(EXERCISE AIM) Within the listing, each line that has the string "shows" should be copied.

(COLLECTED MATERIAL)
At the r²SCAN+rVV10 level, chalcostibite CuSbS2 shows a shortest Cu–S distance of 2.27 Å and a shortest Sb–S distance of 2.44 Å.
According to DFT-r2SCAN, Sr4RhO6 [R-3c] has a shortest Rh–O distance of 2.05 Å and a shortest Sr–O distance of 2.45 Å.
According to r²SCAN+rVV10, AgAuBr2Cl2 [C2/c] has a shortest Au–Cl distance of 2.31 Å, a shortest Au–Br distance of 2.46 Å and a shortest Ag–Cl distance of 2.70 Å.
At the r²SCAN+U+rVV10 level, CrCl2F [Immm] shows a shortest Cr–F distance of 1.91 Å and a shortest Cr–Cl distance of 2.35 Å.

(REPLY)
At the r²SCAN+rVV10 level, chalcostibite CuSbS2 shows a shortest Cu–S distance of 2.27 Å and a shortest Sb–S distance of 2.44 Å.
At the r²SCAN+U+rVV10 level, CrCl2F [Immm] shows a shortest Cr–F distance of 1.91 Å and a shortest Cr–Cl distance of 2.35 Å.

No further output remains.